▸ What to produce: From the entries below, please output exactly the lines starting at the one containing "ZnCs2Cl4 (space group Pnma)" and ending at the one containing "ZrRuP (space group Pnma)", both included.

**** Extracted entries ****

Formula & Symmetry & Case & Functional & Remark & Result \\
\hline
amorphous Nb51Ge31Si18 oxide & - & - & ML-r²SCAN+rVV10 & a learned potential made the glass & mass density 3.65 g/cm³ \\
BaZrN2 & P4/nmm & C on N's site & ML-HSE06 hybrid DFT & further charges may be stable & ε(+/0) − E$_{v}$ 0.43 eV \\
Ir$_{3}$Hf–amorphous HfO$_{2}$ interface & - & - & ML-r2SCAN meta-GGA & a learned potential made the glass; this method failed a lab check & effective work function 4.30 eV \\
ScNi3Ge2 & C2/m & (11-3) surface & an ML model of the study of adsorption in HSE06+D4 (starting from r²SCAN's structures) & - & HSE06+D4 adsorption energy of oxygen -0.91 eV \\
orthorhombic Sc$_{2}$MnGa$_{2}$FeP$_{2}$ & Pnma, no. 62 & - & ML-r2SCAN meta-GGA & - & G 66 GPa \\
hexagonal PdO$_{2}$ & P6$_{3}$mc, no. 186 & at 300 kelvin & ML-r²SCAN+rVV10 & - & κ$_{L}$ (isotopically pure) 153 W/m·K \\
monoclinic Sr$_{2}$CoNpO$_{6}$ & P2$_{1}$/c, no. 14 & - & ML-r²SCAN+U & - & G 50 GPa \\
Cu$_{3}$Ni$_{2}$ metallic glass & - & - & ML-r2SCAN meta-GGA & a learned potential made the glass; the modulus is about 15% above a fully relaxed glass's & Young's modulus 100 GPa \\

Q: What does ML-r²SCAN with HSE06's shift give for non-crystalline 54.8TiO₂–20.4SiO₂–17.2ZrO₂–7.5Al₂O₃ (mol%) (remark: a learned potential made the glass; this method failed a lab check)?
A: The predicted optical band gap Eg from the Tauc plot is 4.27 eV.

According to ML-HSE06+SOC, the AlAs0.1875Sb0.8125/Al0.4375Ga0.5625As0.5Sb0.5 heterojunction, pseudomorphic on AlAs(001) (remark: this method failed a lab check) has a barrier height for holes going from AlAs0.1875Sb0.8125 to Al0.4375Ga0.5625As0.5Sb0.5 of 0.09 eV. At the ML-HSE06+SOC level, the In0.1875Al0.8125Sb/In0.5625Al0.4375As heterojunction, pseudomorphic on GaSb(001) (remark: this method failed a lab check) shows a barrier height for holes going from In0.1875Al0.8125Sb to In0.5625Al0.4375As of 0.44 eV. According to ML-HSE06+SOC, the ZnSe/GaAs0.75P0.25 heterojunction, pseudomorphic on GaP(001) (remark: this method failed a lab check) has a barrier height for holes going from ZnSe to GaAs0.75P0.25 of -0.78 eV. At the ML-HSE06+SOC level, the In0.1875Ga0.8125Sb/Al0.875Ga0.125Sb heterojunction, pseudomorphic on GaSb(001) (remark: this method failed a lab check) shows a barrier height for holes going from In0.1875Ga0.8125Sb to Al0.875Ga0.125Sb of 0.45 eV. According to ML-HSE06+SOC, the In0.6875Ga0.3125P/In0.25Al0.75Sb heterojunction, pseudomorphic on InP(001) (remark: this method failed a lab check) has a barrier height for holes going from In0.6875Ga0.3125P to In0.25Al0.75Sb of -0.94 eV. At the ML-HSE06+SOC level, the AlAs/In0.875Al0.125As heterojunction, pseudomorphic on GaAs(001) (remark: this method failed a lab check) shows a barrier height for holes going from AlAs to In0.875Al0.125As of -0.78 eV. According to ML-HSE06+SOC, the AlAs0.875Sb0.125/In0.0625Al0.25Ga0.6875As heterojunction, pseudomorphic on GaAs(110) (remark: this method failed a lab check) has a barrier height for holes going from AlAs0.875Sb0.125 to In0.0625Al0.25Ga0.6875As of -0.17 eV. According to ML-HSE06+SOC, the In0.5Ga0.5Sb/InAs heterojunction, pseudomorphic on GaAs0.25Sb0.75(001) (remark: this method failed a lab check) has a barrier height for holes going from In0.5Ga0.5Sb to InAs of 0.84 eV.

****
**** Extracted entries ****

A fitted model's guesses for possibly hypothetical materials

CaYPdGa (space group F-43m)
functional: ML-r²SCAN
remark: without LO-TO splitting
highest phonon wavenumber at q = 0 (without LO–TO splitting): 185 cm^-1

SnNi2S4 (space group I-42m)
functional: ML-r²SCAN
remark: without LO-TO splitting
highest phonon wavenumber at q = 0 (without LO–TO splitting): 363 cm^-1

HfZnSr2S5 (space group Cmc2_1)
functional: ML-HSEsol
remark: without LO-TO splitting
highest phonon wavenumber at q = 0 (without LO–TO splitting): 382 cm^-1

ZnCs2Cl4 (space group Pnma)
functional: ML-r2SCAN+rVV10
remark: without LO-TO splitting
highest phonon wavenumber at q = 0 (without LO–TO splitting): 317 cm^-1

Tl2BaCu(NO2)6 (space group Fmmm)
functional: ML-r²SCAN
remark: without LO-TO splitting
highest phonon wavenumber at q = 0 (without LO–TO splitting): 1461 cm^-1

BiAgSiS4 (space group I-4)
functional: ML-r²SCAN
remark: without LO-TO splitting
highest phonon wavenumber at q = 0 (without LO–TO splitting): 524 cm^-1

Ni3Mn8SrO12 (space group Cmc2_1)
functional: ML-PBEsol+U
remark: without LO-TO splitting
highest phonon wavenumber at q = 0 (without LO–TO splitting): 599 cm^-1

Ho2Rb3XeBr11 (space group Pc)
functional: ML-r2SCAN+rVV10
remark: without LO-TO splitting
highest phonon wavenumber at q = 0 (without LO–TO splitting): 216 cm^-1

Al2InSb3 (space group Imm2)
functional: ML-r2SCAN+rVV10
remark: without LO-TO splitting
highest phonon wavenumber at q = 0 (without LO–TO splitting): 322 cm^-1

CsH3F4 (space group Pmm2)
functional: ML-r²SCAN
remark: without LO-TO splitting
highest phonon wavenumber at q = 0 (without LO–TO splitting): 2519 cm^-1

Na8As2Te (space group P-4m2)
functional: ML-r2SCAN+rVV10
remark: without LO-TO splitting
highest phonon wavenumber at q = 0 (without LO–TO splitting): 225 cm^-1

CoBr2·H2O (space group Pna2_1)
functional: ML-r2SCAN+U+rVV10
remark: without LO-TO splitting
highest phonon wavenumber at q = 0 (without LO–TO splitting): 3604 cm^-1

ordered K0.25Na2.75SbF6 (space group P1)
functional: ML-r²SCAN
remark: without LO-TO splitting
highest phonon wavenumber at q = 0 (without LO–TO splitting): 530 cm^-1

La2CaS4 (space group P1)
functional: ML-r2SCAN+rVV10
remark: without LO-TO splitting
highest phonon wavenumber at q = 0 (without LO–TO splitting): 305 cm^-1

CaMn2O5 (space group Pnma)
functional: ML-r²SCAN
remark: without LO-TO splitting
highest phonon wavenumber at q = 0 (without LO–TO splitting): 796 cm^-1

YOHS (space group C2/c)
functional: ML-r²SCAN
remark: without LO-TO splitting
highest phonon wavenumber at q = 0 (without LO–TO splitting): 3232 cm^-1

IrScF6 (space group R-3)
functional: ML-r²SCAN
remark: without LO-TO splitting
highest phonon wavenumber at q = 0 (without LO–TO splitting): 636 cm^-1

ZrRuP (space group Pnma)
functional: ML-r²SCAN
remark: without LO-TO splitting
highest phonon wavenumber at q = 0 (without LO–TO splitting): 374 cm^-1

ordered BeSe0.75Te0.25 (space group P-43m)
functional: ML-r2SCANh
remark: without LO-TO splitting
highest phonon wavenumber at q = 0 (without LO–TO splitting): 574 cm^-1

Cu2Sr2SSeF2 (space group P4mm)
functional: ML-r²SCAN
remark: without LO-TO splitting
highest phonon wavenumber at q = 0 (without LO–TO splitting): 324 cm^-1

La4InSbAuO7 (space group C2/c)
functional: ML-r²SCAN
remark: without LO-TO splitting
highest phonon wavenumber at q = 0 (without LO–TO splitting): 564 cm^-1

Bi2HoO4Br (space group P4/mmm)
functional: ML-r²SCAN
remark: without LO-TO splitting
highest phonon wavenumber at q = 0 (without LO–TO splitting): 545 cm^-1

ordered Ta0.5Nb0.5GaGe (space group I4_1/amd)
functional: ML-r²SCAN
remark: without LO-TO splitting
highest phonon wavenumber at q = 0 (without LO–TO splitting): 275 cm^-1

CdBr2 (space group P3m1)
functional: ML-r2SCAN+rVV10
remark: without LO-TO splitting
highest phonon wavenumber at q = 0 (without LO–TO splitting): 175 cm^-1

****

▸ Output of the task:
ZnCs2Cl4 (space group Pnma)
functional: ML-r2SCAN+rVV10
remark: without LO-TO splitting
highest phonon wavenumber at q = 0 (without LO–TO splitting): 317 cm^-1

Tl2BaCu(NO2)6 (space group Fmmm)
functional: ML-r²SCAN
remark: without LO-TO splitting
highest phonon wavenumber at q = 0 (without LO–TO splitting): 1461 cm^-1

BiAgSiS4 (space group I-4)
functional: ML-r²SCAN
remark: without LO-TO splitting
highest phonon wavenumber at q = 0 (without LO–TO splitting): 524 cm^-1

Ni3Mn8SrO12 (space group Cmc2_1)
functional: ML-PBEsol+U
remark: without LO-TO splitting
highest phonon wavenumber at q = 0 (without LO–TO splitting): 599 cm^-1

Ho2Rb3XeBr11 (space group Pc)
functional: ML-r2SCAN+rVV10
remark: without LO-TO splitting
highest phonon wavenumber at q = 0 (without LO–TO splitting): 216 cm^-1

Al2InSb3 (space group Imm2)
functional: ML-r2SCAN+rVV10
remark: without LO-TO splitting
highest phonon wavenumber at q = 0 (without LO–TO splitting): 322 cm^-1

CsH3F4 (space group Pmm2)
functional: ML-r²SCAN
remark: without LO-TO splitting
highest phonon wavenumber at q = 0 (without LO–TO splitting): 2519 cm^-1

Na8As2Te (space group P-4m2)
functional: ML-r2SCAN+rVV10
remark: without LO-TO splitting
highest phonon wavenumber at q = 0 (without LO–TO splitting): 225 cm^-1

CoBr2·H2O (space group Pna2_1)
functional: ML-r2SCAN+U+rVV10
remark: without LO-TO splitting
highest phonon wavenumber at q = 0 (without LO–TO splitting): 3604 cm^-1

ordered K0.25Na2.75SbF6 (space group P1)
functional: ML-r²SCAN
remark: without LO-TO splitting
highest phonon wavenumber at q = 0 (without LO–TO splitting): 530 cm^-1

La2CaS4 (space group P1)
functional: ML-r2SCAN+rVV10
remark: without LO-TO splitting
highest phonon wavenumber at q = 0 (without LO–TO splitting): 305 cm^-1

CaMn2O5 (space group Pnma)
functional: ML-r²SCAN
remark: without LO-TO splitting
highest phonon wavenumber at q = 0 (without LO–TO splitting): 796 cm^-1

YOHS (space group C2/c)
functional: ML-r²SCAN
remark: without LO-TO splitting
highest phonon wavenumber at q = 0 (without LO–TO splitting): 3232 cm^-1

IrScF6 (space group R-3)
functional: ML-r²SCAN
remark: without LO-TO splitting
highest phonon wavenumber at q = 0 (without LO–TO splitting): 636 cm^-1

ZrRuP (space group Pnma)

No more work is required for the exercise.